_WORK TO BE COMPLETED_: The full set of records below is to be reproduced without a single alteration.

_DATA PROVIDED_:
###

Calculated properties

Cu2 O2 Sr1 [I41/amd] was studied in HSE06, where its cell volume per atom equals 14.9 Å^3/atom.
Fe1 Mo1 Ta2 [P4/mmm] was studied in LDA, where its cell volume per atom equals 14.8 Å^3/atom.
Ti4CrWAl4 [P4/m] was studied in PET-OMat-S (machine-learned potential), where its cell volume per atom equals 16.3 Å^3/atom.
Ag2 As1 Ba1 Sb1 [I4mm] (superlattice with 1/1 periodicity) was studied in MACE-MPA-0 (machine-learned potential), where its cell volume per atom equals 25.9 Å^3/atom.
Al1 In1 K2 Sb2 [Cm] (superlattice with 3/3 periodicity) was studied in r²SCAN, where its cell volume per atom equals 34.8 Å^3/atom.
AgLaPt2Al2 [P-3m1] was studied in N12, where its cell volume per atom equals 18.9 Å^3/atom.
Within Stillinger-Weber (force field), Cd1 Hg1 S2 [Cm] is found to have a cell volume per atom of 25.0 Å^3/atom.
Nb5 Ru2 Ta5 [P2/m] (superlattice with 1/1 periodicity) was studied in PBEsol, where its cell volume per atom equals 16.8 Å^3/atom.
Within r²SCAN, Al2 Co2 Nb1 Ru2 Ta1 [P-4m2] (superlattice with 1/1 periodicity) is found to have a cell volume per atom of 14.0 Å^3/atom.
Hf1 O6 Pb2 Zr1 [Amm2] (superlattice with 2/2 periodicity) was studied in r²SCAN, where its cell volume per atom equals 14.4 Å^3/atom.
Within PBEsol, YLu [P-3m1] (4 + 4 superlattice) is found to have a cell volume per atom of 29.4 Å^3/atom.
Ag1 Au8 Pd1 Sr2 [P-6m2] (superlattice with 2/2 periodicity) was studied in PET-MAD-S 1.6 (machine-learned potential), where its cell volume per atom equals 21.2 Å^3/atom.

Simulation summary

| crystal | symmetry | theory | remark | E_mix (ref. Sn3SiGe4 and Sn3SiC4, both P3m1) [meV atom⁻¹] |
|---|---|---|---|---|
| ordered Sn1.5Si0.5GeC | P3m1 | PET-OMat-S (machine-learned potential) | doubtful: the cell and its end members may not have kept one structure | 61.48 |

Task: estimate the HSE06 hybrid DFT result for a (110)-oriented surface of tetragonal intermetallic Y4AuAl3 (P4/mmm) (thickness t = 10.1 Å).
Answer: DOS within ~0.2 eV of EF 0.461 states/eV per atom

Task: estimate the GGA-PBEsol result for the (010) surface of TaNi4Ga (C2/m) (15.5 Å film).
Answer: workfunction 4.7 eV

###

_ANSWER SPACE_:
Calculated properties

Cu2 O2 Sr1 [I41/amd] was studied in HSE06, where its cell volume per atom equals 14.9 Å^3/atom.
Fe1 Mo1 Ta2 [P4/mmm] was studied in LDA, where its cell volume per atom equals 14.8 Å^3/atom.
Ti4CrWAl4 [P4/m] was studied in PET-OMat-S (machine-learned potential), where its cell volume per atom equals 16.3 Å^3/atom.
Ag2 As1 Ba1 Sb1 [I4mm] (superlattice with 1/1 periodicity) was studied in MACE-MPA-0 (machine-learned potential), where its cell volume per atom equals 25.9 Å^3/atom.
Al1 In1 K2 Sb2 [Cm] (superlattice with 3/3 periodicity) was studied in r²SCAN, where its cell volume per atom equals 34.8 Å^3/atom.
AgLaPt2Al2 [P-3m1] was studied in N12, where its cell volume per atom equals 18.9 Å^3/atom.
Within Stillinger-Weber (force field), Cd1 Hg1 S2 [Cm] is found to have a cell volume per atom of 25.0 Å^3/atom.
Nb5 Ru2 Ta5 [P2/m] (superlattice with 1/1 periodicity) was studied in PBEsol, where its cell volume per atom equals 16.8 Å^3/atom.
Within r²SCAN, Al2 Co2 Nb1 Ru2 Ta1 [P-4m2] (superlattice with 1/1 periodicity) is found to have a cell volume per atom of 14.0 Å^3/atom.
Hf1 O6 Pb2 Zr1 [Amm2] (superlattice with 2/2 periodicity) was studied in r²SCAN, where its cell volume per atom equals 14.4 Å^3/atom.
Within PBEsol, YLu [P-3m1] (4 + 4 superlattice) is found to have a cell volume per atom of 29.4 Å^3/atom.
Ag1 Au8 Pd1 Sr2 [P-6m2] (superlattice with 2/2 periodicity) was studied in PET-MAD-S 1.6 (machine-learned potential), where its cell volume per atom equals 21.2 Å^3/atom.

Simulation summary

| crystal | symmetry | theory | remark | E_mix (ref. Sn3SiGe4 and Sn3SiC4, both P3m1) [meV atom⁻¹] |
|---|---|---|---|---|
| ordered Sn1.5Si0.5GeC | P3m1 | PET-OMat-S (machine-learned potential) | doubtful: the cell and its end members may not have kept one structure | 61.48 |

Task: estimate the HSE06 hybrid DFT result for a (110)-oriented surface of tetragonal intermetallic Y4AuAl3 (P4/mmm) (thickness t = 10.1 Å).
Answer: DOS within ~0.2 eV of EF 0.461 states/eV per atom

Task: estimate the GGA-PBEsol result for the (010) surface of TaNi4Ga (C2/m) (15.5 Å film).
Answer: workfunction 4.7 eV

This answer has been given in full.